- _What the task asks_: Take the data below and copy exactly the lines starting at the one with "Si 6.845 1.173 12.152" and finishing at the one with "W 6.882 1.329 14.694", both included.

----

Si -2.273 8.1 13.389
Si 2.285 8.085 13.38
O -0.393 2.276 13.718
Si 4.6 2.443 14.232
Si 0.024 7.018 14.185
Si 4.581 6.958 14.181
W 6.924 1.279 14.611
W 2.374 1.24 14.742
W -2.243 5.792 14.658
W 2.298 5.8 14.676
Si 4.615 0.154 15.389
Si 0.178 2.443 15.353
Si 0.039 4.846 15.402
Si 4.623 4.764 15.364
Si -4.517 9.082 15.451
Si 2.582 3.482 15.969
Si 6.78 3.471 15.992
Si -2.22 7.978 15.955
Si 2.235 8.014 15.957

A slab (1 O, 48 Si and 20 W atoms), relaxed in rev-vdW-DF2 with the first 20 atoms held:
69
Lattice="9.1245 0 0 -4.5622 9.0855 0 0 0 24" pbc="T T F"
Si 2.281 3.577 5.5
Si 6.843 3.577 5.5
Si -2.281 8.12 5.5
Si 2.281 8.12 5.5
Si 0 2.423 6.17
Si 4.562 2.423 6.17
Si 0 6.966 6.17
Si 4.562 6.966 6.17
W 2.281 1.302 6.821
W 6.843 1.302 6.821
W -2.281 5.844 6.821
W 2.281 5.844 6.821
Si 0 0.18 7.473
Si 4.562 0.18 7.473
Si 0 4.723 7.473
Si 4.562 4.723 7.473
Si 2.281 3.569 8.143
Si 6.843 3.569 8.143
Si -2.281 8.111 8.143
Si 2.281 8.111 8.143
W -0.008 2.437 8.812
W 4.564 2.444 8.818
W 4.56 6.978 8.845
W -0.002 6.979 8.857
Si 2.274 1.307 9.408
Si 6.844 1.295 9.415
Si -2.27 5.829 9.421
Si 2.286 5.843 9.429
Si 0 0.161 10.111
Si 4.569 0.189 10.104
Si -0.004 4.656 10.092
Si 4.564 4.693 10.114
W -2.348 8.131 10.681
W 2.284 3.571 10.775
W 6.872 3.554 10.76
W 2.256 8.102 10.803
Si 0.093 6.818 11.423
Si 0.021 2.438 11.469
Si 4.589 2.476 11.462
Si 4.554 6.968 11.49
Si 2.287 1.318 12.086
Si 6.904 1.305 12.089
Si -2.358 5.715 12.102
Si 2.306 5.82 12.159
O -1.046 7.875 12.358
W 0.043 0.124 12.741
W 4.709 0.372 12.802
W 0.01 4.675 12.763
W 4.546 4.686 12.767
Si 2.284 3.53 13.379
Si 6.875 3.528 13.387
Si 2.268 8.07 13.403
Si -2.427 7.99 13.532
Si 0.018 2.395 14.231
Si 4.581 2.473 14.267
Si 4.541 6.961 14.305
W 2.322 1.209 14.649
W 6.863 1.229 14.688
W -2.277 5.776 14.685
W 2.31 5.765 14.713
Si 0.072 6.894 14.692
Si 0.064 0.155 15.381
Si 4.609 0.165 15.398
Si -0.004 4.582 15.411
Si 4.563 4.686 15.399
Si 2.253 3.406 15.906
Si 6.694 3.424 15.91
Si -2.074 7.987 16.002
Si 2.521 7.995 15.964

A slab (1 O, 48 Si and 20 W atoms), relaxed in rev-vdW-DF2 with the first 20 atoms held:
69
Lattice="9.1245 0 0 -4.5622 9.0855 0 0 0 24" pbc="T T F"
Si 2.281 3.577 5.5
Si 6.843 3.577 5.5
Si -2.281 8.12 5.5
Si 2.281 8.12 5.5
Si 0 2.423 6.17
Si 4.562 2.423 6.17
Si 0 6.966 6.17
Si 4.562 6.966 6.17
W 2.281 1.302 6.821
W 6.843 1.302 6.821
W -2.281 5.844 6.821
W 2.281 5.844 6.821
Si 0 0.18 7.473
Si 4.562 0.18 7.473
Si 0 4.723 7.473
Si 4.562 4.723 7.473
Si 2.281 3.569 8.143
Si 6.843 3.569 8.143
Si -2.281 8.111 8.143
Si 2.281 8.111 8.143
W 0.009 2.423 8.811
W 4.551 2.46 8.82
W -0.002 6.98 8.803
W 4.564 6.971 8.829
Si 2.272 1.301 9.431
Si 6.863 1.315 9.42
Si -2.286 5.832 9.433
Si 2.274 5.849 9.462
Si 0 4.622 10.049
Si 0.002 0.151 10.11
Si 4.594 0.277 10.067
Si 4.558 4.689 10.134
W 2.338 8.169 10.741
W 2.263 3.557 10.798
W 6.85 3.562 10.775
W -2.291 8.091 10.787
Si -0.027 7.342 11.254
Si -0.011 2.367 11.49
Si 4.558 2.443 11.503
Si 4.57 6.956 11.482
Si 2.264 1.266 12.135
Si 6.85 1.269 12.133
Si 2.321 5.848 12.138
O 0.543 6.099 12.119
Si -2.314 5.775 12.163
W 0.003 0.085 12.748
W 4.555 0.211 12.767
W 4.565 4.655 12.785
W -0.101 4.409 12.911
Si 2.267 3.521 13.39
Si 6.793 3.467 13.432
Si -2.229 8.033 13.397
Si 2.237 8.052 13.382
Si -0.029 2.329 14.315
Si 4.525 2.429 14.284
Si 4.561 6.957 14.265
Si -0.004 7.039 14.638
W 2.282 1.202 14.718
W 6.808 1.187 14.726
W -2.277 5.772 14.724
W 2.289 5.751 14.739
Si -0.009 0.109 15.36
Si 4.549 0.187 15.436
Si 4.521 4.694 15.425
Si -0.066 4.635 15.473
Si 2.046 3.407 15.915
Si 6.574 3.4 15.944
Si -2.352 7.98 15.944
Si 2.364 7.966 15.938

A slab (1 O, 48 Si and 20 W atoms), relaxed in rev-vdW-DF2 with the first 20 atoms held:
69
Lattice="9.1245 0 0 -4.5622 9.0855 0 0 0 24" pbc="T T F"
Si 2.281 3.577 5.5
Si 6.843 3.577 5.5
Si -2.281 8.12 5.5
Si 2.281 8.12 5.5
Si 0 2.423 6.17
Si 4.562 2.423 6.17
Si 0 6.966 6.17
Si 4.562 6.966 6.17
W 2.281 1.302 6.821
W 6.843 1.302 6.821
W -2.281 5.844 6.821
W 2.281 5.844 6.821
Si 0 0.18 7.473
Si 4.562 0.18 7.473
Si 0 4.723 7.473
Si 4.562 4.723 7.473
Si 2.281 3.569 8.143
Si 6.843 3.569 8.143
Si -2.281 8.111 8.143
Si 2.281 8.111 8.143
W 4.547 2.432 8.821
W 0.023 2.46 8.813
W -0.007 6.976 8.834
W 4.569 6.954 8.819
Si 2.288 1.285 9.426
Si 6.841 1.347 9.394
Si -2.287 5.825 9.435
Si 2.27 5.808 9.353
Si 4.568 0.121 10.135
Si 0.019 0.173 10.094
Si 4.55 4.68 10.134
Si -0.003 4.695 10.176
W 2.362 8.264 10.621
W 2.267 3.513 10.792
W 6.824 3.553 10.79
W -2.308 8.091 10.778
Si -0.027 2.389 11.483
Si 4.543 2.406 11.49
Si 4.562 6.967 11.474
Si -0.113 6.903 11.57
O 1.657 6.737 11.683
Si 2.253 1.228 12.126
Si 6.822 1.257 12.127
Si -2.33 5.777 12.145
Si 2.271 5.413 12.405
W 4.548 0.117 12.765
W 9.064 0.081 12.775
W -0.104 4.561 12.845
W 4.544 4.645 12.776
Si 6.799 3.47 13.417
Si -2.326 8.027 13.391
Si 2.199 3.363 13.529
Si 2.235 8.073 13.569
Si -0.047 2.379 14.345
Si 4.534 2.399 14.327
Si -0.023 6.91 14.302
Si 4.523 6.936 14.338
W 2.246 1.157 14.719
W 6.789 1.218 14.722
W -2.325 5.74 14.711
W 2.243 5.716 14.823
Si -0.037 0.096 15.407
Si 4.552 0.089 15.393
Si 4.566 4.641 15.425
Si -0.029 4.639 15.479
Si -2.189 7.934 15.929
Si 2.45 3.375 16.034
Si 6.959 3.414 15.96
Si 2.332 7.994 16.075

A slab (1 O, 48 Si and 20 W atoms), relaxed in rev-vdW-DF2 with the first 20 atoms held:
69
Lattice="9.1245 0 0 -4.5622 9.0855 0 0 0 24" pbc="T T F"
Si 2.281 3.577 5.5
Si 6.843 3.577 5.5
Si -2.281 8.12 5.5
Si 2.281 8.12 5.5
Si 0 2.423 6.17
Si 4.562 2.423 6.17
Si 0 6.966 6.17
Si 4.562 6.966 6.17
W 2.281 1.302 6.821
W 6.843 1.302 6.821
W -2.281 5.844 6.821
W 2.281 5.844 6.821
Si 0 0.18 7.473
Si 4.562 0.18 7.473
Si 0 4.723 7.473
Si 4.562 4.723 7.473
Si 2.281 3.569 8.143
Si 6.843 3.569 8.143
Si -2.281 8.111 8.143
Si 2.281 8.111 8.143
W 0.002 2.436 8.815
W 4.558 2.421 8.782
W 0.004 6.987 8.823
W 4.55 6.947 8.89
Si 2.265 1.3 9.433
Si 6.861 1.295 9.421
Si -2.237 5.877 9.448
Si 2.275 5.846 9.468
Si 4.72 4.672 9.95
Si 4.54 0.115 10.087
Si -0.006 0.169 10.15
Si -0.006 4.727 10.127
W 2.127 3.572 10.765
W 6.919 3.574 10.758
W -2.285 8.13 10.783
W 2.255 8.143 10.793
Si 4.701 2.298 11.307
Si -0.009 2.46 11.502
O 4.075 3.954 11.452
Si -0.019 7.016 11.512
Si 4.537 7.014 11.551
Si 6.871 1.325 12.148
Si 2.264 1.357 12.146
Si -2.326 5.866 12.137
Si 2.231 5.898 12.184
W 4.536 0.256 12.744
W -0.016 0.203 12.776
W -0.041 4.75 12.816
W 4.545 4.926 13.206
Si 2.235 3.608 13.443
Si 6.801 3.594 13.357
Si -2.305 8.137 13.39
Si 2.255 8.141 13.402
Si -0.056 2.518 14.277
Si 4.479 2.514 14.264
Si -0.04 7.077 14.321
Si 4.515 7.148 14.4
W 2.24 1.282 14.725
W 6.814 1.302 14.701
W -2.298 5.865 14.723
W 2.242 5.879 14.771
Si -0.064 0.276 15.414
Si 4.497 0.251 15.376
Si -0.078 4.807 15.469
Si 6.403 3.51 15.815
Si 4.445 4.883 15.802
Si 1.978 3.486 15.901
Si -2.494 8.066 15.915
Si 2.058 8.095 15.927

A slab (1 O, 48 Si and 20 W atoms), relaxed in rev-vdW-DF2 with the first 20 atoms held:
69
Lattice="9.1245 0 0 -4.5622 9.0855 0 0 0 24" pbc="T T F"
Si 2.281 3.577 5.5
Si 6.843 3.577 5.5
Si -2.281 8.12 5.5
Si 2.281 8.12 5.5
Si 0 2.423 6.17
Si 4.562 2.423 6.17
Si 0 6.966 6.17
Si 4.562 6.966 6.17
W 2.281 1.302 6.821
W 6.843 1.302 6.821
W -2.281 5.844 6.821
W 2.281 5.844 6.821
Si 0 0.18 7.473
Si 4.562 0.18 7.473
Si 0 4.723 7.473
Si 4.562 4.723 7.473
Si 2.281 3.569 8.143
Si 6.843 3.569 8.143
Si -2.281 8.111 8.143
Si 2.281 8.111 8.143
W 0 2.438 8.82
W 4.562 2.437 8.815
W 0.002 6.982 8.814
W 4.562 6.985 8.812
Si 2.28 1.301 9.421
Si 6.843 1.3 9.418
Si -2.28 5.846 9.414
Si 2.279 5.844 9.416
Si 0.001 0.157 10.128
Si 4.563 0.155 10.11
Si 0.001 4.701 10.11
Si 4.564 4.698 10.107
W 2.284 3.567 10.765
W 6.842 3.57 10.759
W -2.281 8.118 10.769
W 2.283 8.116 10.773
Si 4.559 6.987 11.435
Si 0 2.446 11.459
Si 4.562 2.432 11.452
Si -0.001 7.001 11.459
Si 2.278 1.295 12.111
Si 6.847 1.299 12.097
Si -2.274 5.844 12.086
Si 2.276 5.843 12.094
W -0.004 4.721 12.726
W 4.56 4.704 12.721
W 0.009 0.149 12.786
W 4.565 0.167 12.755
Si 6.844 3.565 13.338
Si 2.289 3.559 13.35
Si -2.291 8.107 13.355
Si 2.279 8.112 13.358
Si 4.592 6.917 14.068
Si -0.012 2.528 14.186
Si 4.541 2.484 14.246
Si 0.025 7.009 14.225
W 2.268 1.268 14.687
W 6.851 1.282 14.653
W -2.276 5.809 14.657
W 2.278 5.819 14.661
Si 4.528 4.761 15.349
Si 4.623 0.237 15.392
Si -0.029 4.749 15.362
Si 0.003 0.465 15.513
Si -1.926 8.007 15.813
Si 2.085 3.5 15.862
Si 6.636 3.486 15.851
Si 2.571 7.998 15.864
O 4.07 8.342 16.629

A slab (1 O, 48 Si and 20 W atoms), relaxed in rev-vdW-DF2 with the first 20 atoms held:
69
Lattice="9.1245 0 0 -4.5622 9.0855 0 0 0 24" pbc="T T F"
Si 2.281 3.577 5.5
Si 6.843 3.577 5.5
Si -2.281 8.12 5.5
Si 2.281 8.12 5.5
Si 0 2.423 6.17
Si 4.562 2.423 6.17
Si 0 6.966 6.17
Si 4.562 6.966 6.17
W 2.281 1.302 6.821
W 6.843 1.302 6.821
W -2.281 5.844 6.821
W 2.281 5.844 6.821
Si 0 0.18 7.473
Si 4.562 0.18 7.473
Si 0 4.723 7.473
Si 4.562 4.723 7.473
Si 2.281 3.569 8.143
Si 6.843 3.569 8.143
Si -2.281 8.111 8.143
Si 2.281 8.111 8.143
W 0.003 2.44 8.824
W 4.561 2.44 8.821
W -0.002 6.981 8.82
W 4.562 6.981 8.83
Si 2.281 1.303 9.422
Si 6.841 1.302 9.413
Si -2.28 5.847 9.419
Si 2.277 5.844 9.417
Si 0.003 0.156 10.114
Si 4.556 0.157 10.112
Si 0.003 4.696 10.104
Si 4.563 4.695 10.099
W 2.302 3.583 10.789
W 6.827 3.575 10.763
W -2.284 8.106 10.781
W 2.281 8.111 10.757
Si 0.003 2.448 11.446
Si 4.554 2.455 11.456
Si 0 6.982 11.457
Si 4.555 6.988 11.465
Si 2.277 1.307 12.116
Si 6.844 1.285 12.074
Si -2.273 5.831 12.1
Si 2.277 5.836 12.088
W -0.002 0.169 12.741
W 4.55 0.158 12.729
W -0.008 4.7 12.731
W 4.575 4.712 12.873
Si 6.89 3.514 13.322
Si 2.268 8.105 13.329
Si 2.304 3.583 13.425
Si -2.306 8.093 13.372
Si 4.597 2.384 14.136
Si 0.01 2.449 14.175
Si -0.02 7.02 14.234
Si 4.534 7.061 14.245
W 6.84 1.261 14.645
W 2.209 5.868 14.64
W 2.29 1.281 14.669
W -2.372 5.733 14.654
O 5.002 4.436 15.049
Si 0.046 4.75 15.337
Si 0.052 0.205 15.382
Si 4.58 0.199 15.361
Si 2.495 8.059 15.835
Si 7.265 3.401 15.89
Si -2.043 7.963 15.887
Si 2.295 3.495 15.962
Si 4.065 5.165 16.379

A slab (1 O, 48 Si and 20 W atoms), relaxed in rev-vdW-DF2 with the first 20 atoms held:
69
Lattice="9.1245 0 0 -4.5622 9.0855 0 0 0 24" pbc="T T F"
Si 2.281 3.577 5.5
Si 6.843 3.577 5.5
Si -2.281 8.12 5.5
Si 2.281 8.12 5.5
Si 0 2.423 6.17
Si 4.562 2.423 6.17
Si 0 6.966 6.17
Si 4.562 6.966 6.17
W 2.281 1.302 6.821
W 6.843 1.302 6.821
W -2.281 5.844 6.821
W 2.281 5.844 6.821
Si 0 0.18 7.473
Si 4.562 0.18 7.473
Si 0 4.723 7.473
Si 4.562 4.723 7.473
Si 2.281 3.569 8.143
Si 6.843 3.569 8.143
Si -2.281 8.111 8.143
Si 2.281 8.111 8.143
W 0.006 2.441 8.819
W 4.557 2.441 8.825
W -0.016 6.977 8.807
W 4.579 6.981 8.818
Si 2.279 1.294 9.418
Si 6.844 1.301 9.425
Si -2.285 5.844 9.42
Si 2.283 5.839 9.399
Si -0.004 0.164 10.13
Si 4.567 0.159 10.105
Si 0.003 4.694 10.108
Si 4.565 4.703 10.108
W 2.276 8.117 10.685
W 2.283 3.567 10.772
W 6.858 3.562 10.783
W -2.287 8.126 10.787
Si 0.01 6.993 11.393
Si 0.002 2.427 11.45
Si 4.579 2.422 11.463
Si 4.507 7.025 11.462
Si 2.279 5.826 12.038
Si 2.278 1.295 12.119
Si -2.293 5.843 12.076
Si 6.882 1.242 12.164
W 4.571 4.707 12.71
W 4.642 0.117 12.769
W 0.024 0.174 12.826
W 0.007 4.735 12.766
Si 2.313 3.542 13.356
Si 6.836 3.577 13.359
Si -2.223 8.121 13.361
O 1.682 7.668 13.472
Si 4.606 6.894 14.039
Si -0.067 6.965 14.012
Si 0.025 2.493 14.146
Si 4.571 2.54 14.294
W 2.346 1.285 14.682
W 2.237 5.75 14.661
W -2.295 5.824 14.697
Si 2.754 8.202 14.732
W 6.855 1.459 14.755
Si 4.488 4.748 15.345
Si 4.64 0.277 15.435
Si -0.065 4.689 15.413
Si 0.034 0.574 15.67
Si -2.781 8.049 15.792
Si 2.087 3.482 15.895
Si 6.631 3.597 15.979
Si 0.504 6.971 16.339

A slab (1 O, 48 Si and 20 W atoms), relaxed in rev-vdW-DF2 with the first 20 atoms held:
69
Lattice="9.1245 0 0 -4.5622 9.0855 0 0 0 24" pbc="T T F"
Si 2.281 3.577 5.5
Si 6.843 3.577 5.5
Si -2.281 8.12 5.5
Si 2.281 8.12 5.5
Si 0 2.423 6.17
Si 4.562 2.423 6.17
Si 0 6.966 6.17
Si 4.562 6.966 6.17
W 2.281 1.302 6.821
W 6.843 1.302 6.821
W -2.281 5.844 6.821
W 2.281 5.844 6.821
Si 0 0.18 7.473
Si 4.562 0.18 7.473
Si 0 4.723 7.473
Si 4.562 4.723 7.473
Si 2.281 3.569 8.143
Si 6.843 3.569 8.143
Si -2.281 8.111 8.143
Si 2.281 8.111 8.143
W 0.004 2.442 8.811
W 4.56 2.448 8.798
W -0.014 6.975 8.8
W 4.576 6.978 8.813
Si 2.278 1.304 9.424
Si 6.844 1.299 9.424
Si -2.285 5.836 9.42
Si 2.284 5.833 9.413
Si -0.003 0.16 10.133
Si 4.563 0.173 10.09
Si 0.011 4.694 10.119
Si 4.56 4.701 10.12
W 2.281 8.115 10.668
W 2.277 3.564 10.771
W 6.86 3.559 10.779
W -2.288 8.103 10.759
Si 4.582 2.44 11.443
Si 0.039 7.014 11.394
Si -0.003 2.41 11.452
Si 4.51 7.004 11.476
Si 2.273 1.29 12.101
Si -2.265 5.829 12.087
Si 2.287 5.883 12.107
Si 6.845 1.173 12.152
W 4.501 0.206 12.678
W 4.571 4.706 12.737
W 0.038 0.133 12.808
W 0.044 4.699 12.762
Si -2.226 8.08 13.344
Si 2.331 3.527 13.382
Si 6.866 3.526 13.353
O 1.924 7.182 13.553
Si 0.07 7.022 13.891
Si 4.703 6.838 14.135
Si 0.067 2.422 14.153
Si 4.607 2.448 14.222
W 2.359 1.218 14.675
W 6.882 1.329 14.694
W -2.191 5.804 14.692
Si 2.819 8.067 14.807
W 2.348 5.588 14.911
Si 4.706 0.166 15.342
Si 0.019 4.601 15.381
Si 4.652 4.638 15.385
Si 0.087 0.474 15.632
Si -2.601 8.02 15.823
Si 6.889 3.485 15.921
Si 2.411 3.313 15.983
Si 0.312 6.892 16.283

A slab (1 O, 48 Si and 20 W atoms), relaxed in rev-vdW-DF2 with the first 20 atoms held:
69
Lattice="9.1245 0 0 -4.5622 9.0855 0 0 0 24" pbc="T T F"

----

- _Exercise answer_:
Si 6.845 1.173 12.152
W 4.501 0.206 12.678
W 4.571 4.706 12.737
W 0.038 0.133 12.808
W 0.044 4.699 12.762
Si -2.226 8.08 13.344
Si 2.331 3.527 13.382
Si 6.866 3.526 13.353
O 1.924 7.182 13.553
Si 0.07 7.022 13.891
Si 4.703 6.838 14.135
Si 0.067 2.422 14.153
Si 4.607 2.448 14.222
W 2.359 1.218 14.675
W 6.882 1.329 14.694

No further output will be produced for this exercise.